■ Your instructions ■
Look in the material below for the line holding "When an Y2C/Si". Set it down exactly, with each later line up to and including the line holding "We ran ML-DFT-r2SCAN on a ZrOs2/InAlAs2".

═══ Input

Neural-network predictions (not first-principles results):

When an YGe/AlAs (110) stack is calculated with ML-DFT-r2SCAN, the specific interface energy γi is -0.23 J m⁻².
When a HfSi/GaN (0001) stack is calculated with ML-DFT-r2SCAN, the specific interface energy γi is 0.38 J m⁻².
When an Y5Sn3/diamond (111) stack is calculated with ML-DFT-r2SCAN, the specific interface energy γi is 3.04 J m⁻².
When ZrNi2Si2 on BP(001) is calculated with ML-DFT-r2SCAN, the specific interface energy γi is 1.43 J m⁻².
We ran ML-DFT-r2SCAN on a NbPd3/AlGaAs2 (001) stack and found that its specific interface energy γi is 0.56 J m⁻².
When a Ti3SiC2/β-Ga2O3 (100) stack is calculated with ML-DFT-r2SCAN, the specific interface energy γi is -3.22 J m⁻².
We ran ML-DFT-r2SCAN on a TiNi3/ZnTe (110) stack and found that its specific interface energy γi is 1.34 J m⁻².
When VNi2Ga on ZnTe(110) is calculated with ML-DFT-r2SCAN, the specific interface energy γi is 0.92 J m⁻².
When an Y2C/Si (110) stack is calculated with ML-DFT-r2SCAN, the specific interface energy γi is -0.30 J m⁻².
We ran ML-DFT-r2SCAN on a ZrOs2/InAlAs2 (001) stack and found that its specific interface energy γi is 0.60 J m⁻².
When a Re2P/InGaAs2 (110) stack is calculated with ML-DFT-r2SCAN, the specific interface energy γi is 1.45 J m⁻².
When a W/GaSb (100) stack is calculated with ML-DFT-r2SCAN, the specific interface energy γi is 1.87 J m⁻².
We ran ML-DFT-r2SCAN on a NbAl3/Si (111) stack and found that its specific interface energy γi is 1.29 J m⁻².
We ran ML-DFT-r2SCAN on a Pt2Ge/4H-SiC (0001) stack and found that its specific interface energy γi is 0.61 J m⁻².
We ran ML-DFT-r2SCAN on an AuZn/SiGe (100) stack and found that its specific interface energy γi is 0.74 J m⁻².
We ran ML-DFT-r2SCAN on a RhGe/α-Ga2O3 (0001) stack and found that its specific interface energy γi is 1.64 J m⁻².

Output of a DFT surrogate for known or invented materials:

Crystal & Space group & Method & c-axis electron effective mass [mₑ] \\
\hline
Ba2ZnO2Te & P4/mbm & ML-DFT (r2SCAN) & 0.41 \\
| Formula | Space group | Case | Method | Remark | Result |
|---|---|---|---|---|---|
| Sc3Ga5O12 | Ia-3d | Dy on Sc's site, in the growth that favours it most | ML-r2SCAN with HSE06 band edges | further charges may be stable | defect formation energy E^f for a mid-gap Fermi level -0.02 eV |
| BaHf(PO4)2 | C2/m | Al on Hf's site, in the growth that favours it most | ML-r2SCAN with HSE06 band edges | further charges may be stable | defect formation energy E^f for a mid-gap Fermi level -0.26 eV |
| monoclinic HfSe<sub>3</sub> (001)/cubic KCl (100) interface | - | - | ML-r2SCAN+rVV10 with HSE06 band edges | - | valence band offset ΔE<sub>v</sub> (positive if lower in KCl) 1.58 eV |
| NaHoF4 | I41/a | interstitial Ho | ML-r2SCAN with HSE06 band edges | further charges may be stable; 4f levels left out | ε(0/1-) − E<sub>v</sub> 8.68 eV |
| KCuZrSe<sub>3</sub> | Cmcm, #63 | - | ML-GW (G0W0@r2SCAN) | - | predicted E<sub>gap</sub> 0.95 eV |
| ZnInSb<sub>2</sub> | I-42d, #122 | - | ML-GW (G0W0@HSE06) | - | predicted E<sub>gap</sub> 0.14 eV |
| Y<sub>6</sub>Mg<sub>9</sub>Ga<sub>3</sub>Sn<sub>2</sub>Pd<sub>4</sub> | I4mm, #107 | - | ML-DFT-r2SCAN | - | predicted E<sub>gap</sub> 0.00 eV |
| amorphous Co75Si19Ta6 | - | - | ML-DFT-r2SCAN | a learned potential made the glass | gravimetric density 8.88 g/cc |
| Ba<sub>2</sub>In<sub>3</sub>Bi<sub>10</sub>Sb<sub>9</sub> | Cmce, #64 | - | ML-r2SCAN+rVV10 | - | free-carrier plasma frequency 2.10 eV |
| Hf2Ga3 on SiGe(110) | - | - | ML-r2SCAN with HSE06 band edges | this method failed a lab check | electron barrier height 0.57 eV |
| junction between InGaAs (87.5% In) and In<sub>0.75</sub>Al<sub>0.0625</sub>Ga<sub>0.1875</sub>As, (001) orientation, at the in-plane lattice constant of InP | - | - | ML-HSE06 + SOC | this method failed a lab check | conduction band offset ΔE<sub>c</sub> (positive if lower in In<sub>0.875</sub>Ga<sub>0.125</sub>As) 0.11 eV |
| Ca<sub>2</sub>In<sub>5</sub>Pd<sub>12</sub>Au<sub>4</sub> | P2/m, #10 | Ca–Au antisite pair, charge: 0 | ML-DFT-r2SCAN | - | energy cost of swapping two nearby atoms 1.29 eV |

Estimates, from a fitted model

For each compound: ML-estimated volume per atom V₀ [Å³]; ML-estimated thermal conductivity [W/(cm K)]
La-Ag compound LaAg2 [Imma] 24.0 0.19
Ba2Y0.2Yb0.8SbO6 14.78 0.036
K2Ba5Si4O12F4 16.44 0.013
NaBi2C3O9F 12.09 0.010
Sn2H10C12S2O11 [C2/c] 11.50 0.017
potassium indium sulfide K5InS4 29.9 0.014
calcium indium gadolinium sulfide Ca2InGdS5 23.0 0.013
yttrium pentaphosphide (YP5) 20.0 0.050
CaH8S5 15.64 0.018
Na0.94Ag0.06InTe2 30.8 0.0063
Nd4Ge2S3O7 [I4_1/amd] 16.28 0.024
Na10WC2S4N2 19.48 0.019
Ta-Al-Re compound TaAlRe2 15.25 0.30
Os(SF3)2 16.10 0.022
KCo3SbF15 14.11 0.018
gadolinium molybdenum oxide Gd2Mo4O11 [C2/c] 12.42 0.038
aluminum zinc telluride Al2Zn3Te6 29.5 0.034
Y2B6H6O15 [C2/c] 9.02 0.027
Nb2Tl2FeP2O14 13.77 0.018
ZnH8C4N2O6 9.73 0.016
CrIN2O2 20.1 0.032
Ba3Mo2P4O19 14.26 0.024
manganese zinc oxide Mn3Zn2O8 10.29 0.044
KDyP2O7 14.73 0.017
LuFe3(BO3)4 9.77 0.068
Na4P2O9 [Cc] 12.61 0.021
PrGa2ClO4 14.55 0.033
GaGeO 17.32 0.14
H8C2SeN4Cl2O2 [P21/c] 11.51 0.012
In6Mo4Se2S15 21.3 0.026
Yb-Ga compound Yb5Ga3 27.4 0.017
CuLa2Si3O10 13.39 0.029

Machine-learning estimates for real and hypothetical materials.

When In2CuTi (space group #123) is calculated with ML-r2SCAN, the bulk modulus is 102 GPa. We ran ML-r2SCAN on SnGePd3O10 (space group #38) and found that its bulk modulus is 188 GPa. When MgCu3Si7 (space group R-3c) is calculated with ML-r2SCAN, the predicted band gap is 0.00 eV. When 1L-h-BN in contact with vanadium nitride (100) is calculated with ML-r2SCAN+rVV10 with HSE06 band edges (remark: this method failed a lab check), the electron barrier is 2.41 eV. We ran ML-r2SCAN on the (101) surface of RaPtIn (space group Pnma) and found that its surface energy is 0.45 J/m². We ran ML-r2SCAN+rVV10 on amorphous Ga51Sb43Ge6 oxide (remark: a learned potential made the glass) and found that its Young's modulus is 101 GPa. We ran ML-r2SCAN+rVV10 on amorphous B-Mg-In-O (cation ratio B:Mg:In = 61:21:18) (remark: a learned potential made the glass) and found that its density is 3.39 g/cm³. We ran ML-HSE06 on PbSeO3 (lead selenite) (space group #11) and found that its predicted band gap is 4.15 eV.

ScAlO₃ (space group Pnma, no. 62), zirconium dopant on a scandium site (ZrSc)
functional: ML-HSE06
remark: further charges may be stable
transition level above valence band (+1/0): 5.72 eV

Ca₆Y₂Al₄O₁₅ (space group P2/c, no. 13), (013) slab
functional: ML-r²SCAN
surface energy: 1.38 J/m2

ScNiTa₄Ru₄ (space group R3̄m, no. 166)
functional: ML-r²SCAN
predicted band gap: 0.00 eV

K42Ag10MnTe27 (space group C2), N on Te's site
functional: ML-r2SCAN+rVV10 with HSE06 band edges
remark: further charges may be stable
transition level above valence band (0/-1): 1.46 eV

non-crystalline Si₃₁.₁Y₅La₂.₃O₃₈.₂N₂₃.₄
functional: ML-r²SCAN
remark: a learned potential made the glass
predicted gap with tail states: 3.42 eV

amorphous Al67Na16Hf14Si3 oxide
functional: ML-r2SCAN+rVV10
remark: a learned potential made the glass
Young's modulus: 123 GPa

BaLaSc4Te4 (space group R-3m)
functional: ML-r2SCAN+rVV10
bulk modulus: 55 GPa

NbVCAs (space group P6₃mc, no. 186)
functional: ML-r²SCAN
plasma frequency: 4.17 eV

Ba3Sb2Pd2 (space group P3m1)
functional: ML-r²SCAN
plasma frequency: 1.62 eV

Y₂SiO₅ (space group C2/c, no. 15), nitrogen dopant on an oxygen site (NO)
functional: ML-r2SCAN with HSE06 band edges
remark: further charges may be stable
transition level above valence band (0/-1): 2.53 eV

PtZn gate on a-Al₂O₃, interfacial oxygen 7 nm⁻²
functional: ML-r²SCAN
remark: a learned potential made the glass; this method failed a lab check
effective work function: 5.63 eV

Sr₂CaH₆ (space group Cmce, no. 64), (100) slab
functional: ML-r2SCAN+rVV10
ionization energy: 5.35 eV

Sr9MgZn17Sn (space group C222)
functional: ML-r²SCAN
plasma frequency: 2.72 eV

Cl₆TeSF₂ (space group P1̄, no. 2)
functional: ML-r²SCAN
hole mass: 4.7 m_e

Li₄V₂O₇ (space group Cm, no. 8), (001) slab
functional: ML-r²SCAN
surface energy: 0.48 J/m2

Nb₃Rh₇ (space group Cmmm, no. 65), (010) slab
functional: ML-r2SCAN+rVV10
surface energy: 2.94 J/m2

Neural-network predictions for known or invented materials:

formula	space group	system	functional	remark	result
Cmc21 Gd3GaO6(110) on F-43m VFeSb(110)	-	-	ML-r²SCAN+rVV10	this method failed a lab check	interface separation energy 1.5 J/m2
PdInTiTe3	P2_1/m	-	ML-r²SCAN+rVV10	-	formation enthalpy -0.5 eV/atom
PdAsS	Pmn2_1	-	ML-r²SCAN	-	shear elastic modulus 33 GPa
MgCdTe2	I-42d	substitutional In on the Cd site (InCd)	ML-DD-RSH-CAM	further charges may be stable	donor level (+/0) above Ev 2.5 eV
CuRh2Ge4	C2/m	-	ML-r²SCAN	-	Drude plasma frequency 4.4 eV
Ba5SnBi2	Pnma	-	ML-r²SCAN+rVV10	-	hole eff. mass 1.4 m_0
Ag2MgAlSe4	I-4	-	ML-r²SCAN	-	Drude plasma frequency 1.8 eV
Ag2AlF6	Pnnm	-	ML-r²SCAN	-	estimated band-gap energy 0.0 eV
cubic SnF3(100)/cubic Cu2O(110), fit 2	-	-	ML-r²SCAN+rVV10 with HSE06 band edges	-	valence-band offset (SnF3 minus Cu2O) -2.2 eV
CsZn2GaTe4	Pnma	temperature: 300	ML-r²SCAN+rVV10	-	directionally averaged lattice thermal conductivity κl at room temperature for a monoisotopic composition (Peierls–Boltzmann equation, r2SCAN) 0.7 W/(m K)
LiRuRh2	Fm-3m	neutral Li vacancy (VLi), Li-rich growth conditions	ML-r²SCAN	-	E_f 1.8 eV
Si2Ag	I4/mmm	Ag_Si + Si_Ag antisite pair, charge: 0	ML-r²SCAN	-	formation energy of a pair of neighbouring anti-site defects 1.1 eV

Cu2WS4(001) [I-42m] on Bi2TeO6(010) [Cmce] by ML-r²SCAN+rVV10 with HSE06 band edges -> ΔE_v (Cu2WS4 relative to Bi2TeO6) 0.96 eV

Within ML-BEEF-vdW, on RPBE's structures, the (111) facet of Sc<sub>2</sub>Pd<sub>5</sub>Ge in Pbam, #55 is found to have an adsorption energy of CO by BEEF-vdW of -1.13 eV. Within an ML model of the study of adsorption in HSE06 (starting from r2SCAN's structures), the (011) facet of AcIr<sub>2</sub>Ga<sub>4</sub> in Pnma, #62 is found to have an adsorption energy of H by HSE06 of -0.58 eV.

Estimates from a network trained on simulations for possibly hypothetical materials:

When Fe2Mo2Te2O13 in P1 is calculated with ML-r2SCAN+U+rVV10, the magnetic energy difference ΔE = E_other − E_FM (lowest-energy other order) is -17 meV per magnetic atom.

When Co₂Te₂IBr in Pmm2, orthorhombic is calculated with ML-r2SCAN+rVV10, the magnetic energy difference ΔE = E_other − E_FM (lowest-energy other order) is -5 meV per magnetic atom.

We ran ML-r2SCAN+U on CrV₃O₆ in P1̄, triclinic and found that its magnetic energy difference ΔE = E_other − E_FM (lowest-energy other order) is -27 meV per magnetic atom.

We ran ML-r2SCAN+U+rVV10 on cobalt metaphosphate in P3̄1m, trigonal and found that its magnetic energy difference ΔE = E_other − E_FM (lowest-energy other order) is -5 meV per magnetic atom.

ML estimates for known or invented materials.

formula  theory  remark  WF_eff [eV]
a-ZrO₂ with a crystalline MoTaN₂ metal gate, interfacial oxygen 2 nm⁻²  ML-r2SCAN  a learned potential made the glass; this method failed a lab check  4.0
Mg3W on amorphous ZrO2  ML-r2SCAN  a learned potential made the glass; this method failed a lab check  3.5
a-Al₂O₃ with a largely disordered In metal gate, interfacial oxygen 4.5 nm⁻²  ML-r2SCAN  a learned potential made the glass; this method failed a lab check  4.8
crystalline Zr3MoC4 on amorphous ZrO2  ML-r2SCAN  a learned potential made the glass; this method failed a lab check  4.0
Mg3La on amorphous SiO2  ML-r2SCAN  a learned potential made the glass; this method failed a lab check  3.3
a-Al₂O₃ with a Ta₃Cu metal gate, interfacial oxygen 2 nm⁻²  ML-r2SCAN  a learned potential made the glass; this method failed a lab check  4.0
CaSc on amorphous Al2O3 with 4.5 O/nm² between them  ML-r2SCAN  a learned potential made the glass; this method failed a lab check  3.2
a-ZrO₂ with a crystalline Mo₃Ni metal gate, interfacial oxygen 4.5 nm⁻²  ML-r2SCAN  a learned potential made the glass; this method failed a lab check  4.3
a-SiO₂ with a Ti₃Y metal gate  ML-r2SCAN  a learned potential made the glass; this method failed a lab check  3.3
a-Al₂O₃ with an AlMg metal gate  ML-r2SCAN  a learned potential made the glass; this method failed a lab check  3.5
largely disordered Al3Nb on amorphous Al2O3  ML-r2SCAN  a learned potential made the glass; this method failed a lab check  3.7
a-ZrO₂ with an AlSb metal gate  ML-r2SCAN  a learned potential made the glass; this method failed a lab check  3.7
a-Al₂O₃ with a Ti₃Mo metal gate, interfacial oxygen 2 nm⁻²  ML-r2SCAN  a learned potential made the glass; this method failed a lab check  3.8
a-HfO₂ with a Hf₃Al metal gate, interfacial oxygen 7 nm⁻²  ML-r2SCAN  a learned potential made the glass; this method failed a lab check  3.5
a-Al₂O₃ with a crystalline VTaC₂ metal gate  ML-r2SCAN  a learned potential made the glass; this method failed a lab check  4.1
a-HfO₂ with a crystalline Nb₃Ca metal gate, interfacial oxygen 2 nm⁻²  ML-r2SCAN  a learned potential made the glass; this method failed a lab check  3.4
a-ZrO₂ with a largely disordered AlY metal gate, interfacial oxygen 4.5 nm⁻²  ML-r2SCAN  a learned potential made the glass; this method failed a lab check  3.5
a-HfO₂ with a Ca₃Y metal gate  ML-r2SCAN  a learned potential made the glass; this method failed a lab check  3.2
crystalline V3TiC4 on amorphous HfO2 with 2 O/nm² between them  ML-r2SCAN  a learned potential made the glass; this method failed a lab check  5.1
a-HfO₂ with a largely disordered BaW metal gate, interfacial oxygen 4.5 nm⁻²  ML-r2SCAN  a learned potential made the glass; this method failed a lab check  3.2
a-HfSiO₄ with a crystalline Cu₃Ta metal gate, interfacial oxygen 4.5 nm⁻²  ML-r2SCAN  a learned potential made the glass; this method failed a lab check  4.8
a-Al₂O₃ with a Sc₃Ti metal gate, interfacial oxygen 7 nm⁻²  ML-r2SCAN  a learned potential made the glass; this method failed a lab check  3.2
PbSi3 on amorphous ZrO2 with 7 O/nm² between them  ML-r2SCAN  a learned potential made the glass; this method failed a lab check  4.1
a-Al₂O₃ with a crystalline Ta₃HfN₄ metal gate, interfacial oxygen 4.5 nm⁻²  ML-r2SCAN  a learned potential made the glass; this method failed a lab check  4.8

At the ML-r2SCAN+rVV10 with HSE06 band edges level, β-Zr₂N₂S (0001) deposited on rhombohedral LaAlO₃ (10-14), fit 2 shows a valence band offset (Zr₂N₂S relative to LaAlO₃) of 2.34 eV.
According to ML-r2SCAN+D3, glassy Ge₂₂Si₅Sb₁₉Te₄₁S₁₃ (at.%) (remark: a learned potential made the glass) has an estimated gap without tail states of 1.15 eV.
According to ML-r2SCAN+rVV10, Ag1 Na1 Sb2 in Cmcm has an estimated band-gap energy of 0.00 eV.
According to ML-r2SCAN meta-GGA, Zr8BiTe10As3Au5 in Cm has a plasma frequency ωp of 2.00 eV.
At the ML-r2SCAN meta-GGA level, a (100)-oriented Ba1 Pd1 Zn1 surface in C2/m shows a work function Φ of 2.34 eV.
At the ML-r2SCAN+rVV10 with HSE06 band edges level, R-3m CaCN2(01-12) on P63mc CdBr2(0001) [4H polytype] shows a valence band offset (CaCN₂ relative to CdBr₂) of 2.57 eV.
At the ML-r2SCAN meta-GGA level, Mg dissolved in Ag at 550 K shows a free energy of grain boundary segregation of -0.14 eV.
According to ML-r2SCAN+rVV10 with HSE06 band edges, orthorhombic Ca₂Si (001) deposited on cubic SiGe (110) has a valence band offset (Ca₂Si relative to SiGe) of -0.01 eV.
At the ML-r2SCAN meta-GGA level, amorphous Si51Zn44La5 oxide (remark: a learned potential made the glass) shows an estimated Eg including tail states of 3.66 eV.
At the ML-r2SCAN, from the Fermi surface level, Ga3 Pa1 in Cmcm shows a mean plasma energy ħω_p of 3.33 eV.
According to ML-r2SCAN+rVV10, ordered Mg₀.₅Cd₀.₅Te in Cm (for T = 300 K) has a monoisotopic lattice thermal conductivity of 4.2 W m⁻¹ K⁻¹.
At the ML-r2SCAN meta-GGA level, Ge1 Pt5 V1 in P4/mmm shows a shear modulus G of 84 GPa.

Machine-learning estimates:

Calculations on amorphous MgSeS (atomic ratio Mg:Se:S = 32:37:31) with ML-r2SCAN+rVV10 (remark: a learned potential made the glass) yield a ΔE<sub>form</sub> of -0.85 eV/atom.
With ML-r2SCAN+rVV10, we obtain for amorphous CN (atomic ratio C:N = 82:18, 2.171 g/cc) (remark: a learned potential made the glass) a ΔE<sub>form</sub> of 0.31 eV/atom.
With ML-r2SCAN+rVV10, we obtain for amorphous Si61Sr16Al12K11 oxide (remark: a learned potential made the glass) a ΔE<sub>form</sub> of -3.05 eV/atom.
With ML-r2SCAN, we obtain for amorphous Cu62Si32P6 (remark: a learned potential made the glass) a ΔE<sub>form</sub> of 0.08 eV/atom.
Calculations on amorphous In<sub>30</sub>Zn<sub>8.2</sub>Sn<sub>2.9</sub>O<sub>58.9</sub> with ML-r2SCAN+rVV10 (remark: a learned potential made the glass) yield a ΔE<sub>form</sub> of -1.73 eV/atom.
Calculations on non-crystalline Co55B18P27 (at.%) with ML-r2SCAN (remark: a learned potential made the glass) yield a ΔE<sub>form</sub> of -0.18 eV/atom.
Calculations on amorphous Fe64B18C9Mg9 with ML-r2SCAN (remark: a learned potential made the glass) yield a ΔE<sub>form</sub> of 0.10 eV/atom.
With ML-r2SCAN+rVV10, we obtain for amorphous SiB<sub>3.2</sub>C<sub>3.1</sub>N<sub>2.7</sub> (2.803 g/cc) (remark: a learned potential made the glass) a ΔE<sub>form</sub> of -0.25 eV/atom.
With ML-r2SCAN+rVV10, we obtain for amorphous Y50Nb44Hf6 oxide (remark: a learned potential made the glass) a ΔE<sub>form</sub> of -3.43 eV/atom.
With ML-r2SCAN+rVV10, we obtain for amorphous B–Si–O (24.7 at.% B, 12.7 at.% Si and 62.5 at.% O) (remark: a learned potential made the glass) a ΔE<sub>form</sub> of -2.68 eV/atom.
Calculations on amorphous Si–Sr–B–Al–O (24.5 at.% Si, 6.9 at.% Sr, 3.6 at.% B, 1.5 at.% Al and 63.5 at.% O) with ML-r2SCAN+rVV10 (remark: a learned potential made the glass) yield a ΔE<sub>form</sub> of -3.03 eV/atom.
With ML-r2SCAN+rVV10, we obtain for amorphous GeTeSe (atomic ratio Ge:Te:Se = 31:32:37) (remark: a learned potential made the glass) a ΔE<sub>form</sub> of -0.07 eV/atom.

══════

■ Answer to this problem ■
When an Y2C/Si (110) stack is calculated with ML-DFT-r2SCAN, the specific interface energy γi is -0.30 J m⁻².
We ran ML-DFT-r2SCAN on a ZrOs2/InAlAs2 (001) stack and found that its specific interface energy γi is 0.60 J m⁻².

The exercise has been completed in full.